## WHAT THE TASK REQUIRES
Write out the following listing's lines from the one with "ZnMo2O7 (100) in" to the one with "In2TiSe5 (110) in", exactly, with both included and no others.
** GIVEN DATA follows **
Machine-learning estimates for possibly hypothetical materials

Pa2AlGaO6 in P3m1 / ML-r2SCAN / hole effective mass 5.5 m₀
amorphous AsSbTeSe (atomic ratio As:Sb:Te:Se = 8:32:5:55) / ML-r²SCAN+rVV10 (remark: a learned potential made the glass) / formation energy E_f -0.13 eV atom⁻¹
InSbF6 in Fm-3m, No. 225 / ML-r2SCAN / enthalpy of formation -2.48 eV atom⁻¹
C6H6N2O8Pu in Pc, No. 7 / ML-HSE06 / predicted band gap Eg 3.46 eV
ZnMo2O7 (100) in P2_1, No. 4 / ML-r2SCAN / γ_surf 0.25 J/m²
Y4BiP3 in P-6m2, No. 187 / ML-r2SCAN / predicted band gap Eg 0.00 eV
In2TiSe5 (110) in C2/m, No. 12 / ML-r2SCAN / γ_surf 0.22 J/m²
amorphous FeCoSiB (atomic ratio Fe:Co:Si:B = 54:19:14:13) / ML-r2SCAN (remark: a learned potential made the glass; the modulus is about 15% above a fully relaxed glass's) / elastic modulus (E) 169 GPa
CdBeSe2 in Pna2_1, No. 33, Al-for-Be substitution / ML-r²SCAN with HSE06 band edges (remark: further charges may be stable) / (+/0) level relative to the valence band maximum 2.81 eV
In0.3125Ga0.6875As0.6875Sb0.3125/In0.375Al0.625As0.75P0.25 heterojunction, (001) orientation, at the in-plane lattice constant of InP / ML-HSE06+SOC (remark: this method failed a lab check) / conduction band offset of In0.375Al0.625As0.75P0.25 with respect to In0.3125Ga0.6875As0.6875Sb0.3125 0.60 eV
Rh in Mo at 900 K / ML-r2SCAN / Gibbs free energy of grain boundary segregation -1.21 eV
amorphous Sb47As17Te36 / ML-r²SCAN with HSE06's shift (remark: a learned potential made the glass; this method failed a lab check) / predicted Tauc-plot optical bandgap 0.41 eV
MgCl2 (magnesium chloride) in P4_2/mnm, No. 136, Cl self-interstitial / ML-HSE06 (remark: further charges may be stable) / (+/0) level relative to the valence band maximum 1.94 eV
FeGa(ScO3)2 in R-3 / ML-r²SCAN+U and HSE06 / εs 20.3
amorphous FeSiP (atomic ratio Fe:Si:P = 81:13:6) / ML-r2SCAN (remark: a learned potential made the glass; the modulus is about 15% above a fully relaxed glass's) / elastic modulus (E) 152 GPa
AuGa2/N-terminated diamond(100) stack / ML-r²SCAN with HSE06 band edges (remark: this method failed a lab check) / φBn 3.34 eV
hexagonal TaS2(0001)/rhombohedral Bi2Se3(0001) Schottky contact / ML-r²SCAN+rVV10 with HSE06 band edges (remark: this method failed a lab check) / φBn 0.10 eV
Rb12GaB3O12 in R-3c, No. 167 / ML-HSE06 / predicted band gap Eg 3.57 eV
amorphous PTeSe (atomic ratio P:Te:Se = 12:9:79) / ML-r²SCAN+rVV10 (remark: a learned potential made the glass) / formation energy E_f 0.08 eV atom⁻¹
ZnGa2O4 (zinc gallate) in I-4, No. 82, Yb-for-Zn substitution / ML-r²SCAN with HSE06 band edges (remark: further charges may be stable) / (+/0) level relative to the valence band maximum 3.42 eV
rock-salt KF(100)/rhombohedral Al2O3(01-12), coincidence cell 2 / ML-r²SCAN+rVV10 with HSE06 band edges / valence band offset of KF with respect to Al2O3 -2.84 eV
amorphous Si18.7Sn14.7O66.7 / ML-r²SCAN+rVV10 (remark: a learned potential made the glass) / formation energy E_f -2.36 eV atom⁻¹
Mg3Ga4Se9 in C2, No. 5 / ML-HSE06 / predicted band gap Eg 2.60 eV
amorphous GeAsSeS (atomic ratio Ge:As:Se:S = 7:10:73:10) / ML-r²SCAN+rVV10 (remark: a learned potential made the glass) / formation energy E_f 0.00 eV atom⁻¹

Task: estimate the ML-r²SCAN with HSE06's shift result for a-Se49Sb44Ge7 (remark: a learned potential made the glass; this method failed a lab check).
Answer: estimated Tauc band gap 0.88 eV

Task: estimate the ML-r²SCAN+rVV10 result for Zr-terminated 211 MAX-type Zr2SnC(0001) with a La(111) overlayer (remark: this method failed a lab check).
Answer: W_sep 2.74 J/m^2

Task: estimate the ML-r2SCAN meta-GGA result for trigonal Sr3CaSb6Pd2Pt6Au2 (P3m1).
Answer: estimated band gap Eg 0.00 eV

Q: What does ML-r2SCAN meta-GGA give for K3Ag2O4 (Cmcm)?
A: The incompressibility is 40.1 GPa.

pyrochlore Ir<sub>2</sub>La<sub>2</sub>O<sub>7</sub>, La–Ir antisite pair, charge: 0
functional: ML-DFT (r2SCAN)
energy required to interchange two atoms on nearby lattice sites: 3.48 eV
** End of GIVEN DATA **
## ANSWER TO THIS EXERCISE
ZnMo2O7 (100) in P2_1, No. 4 / ML-r2SCAN / γ_surf 0.25 J/m²
Y4BiP3 in P-6m2, No. 187 / ML-r2SCAN / predicted band gap Eg 0.00 eV
In2TiSe5 (110) in C2/m, No. 12 / ML-r2SCAN / γ_surf 0.22 J/m²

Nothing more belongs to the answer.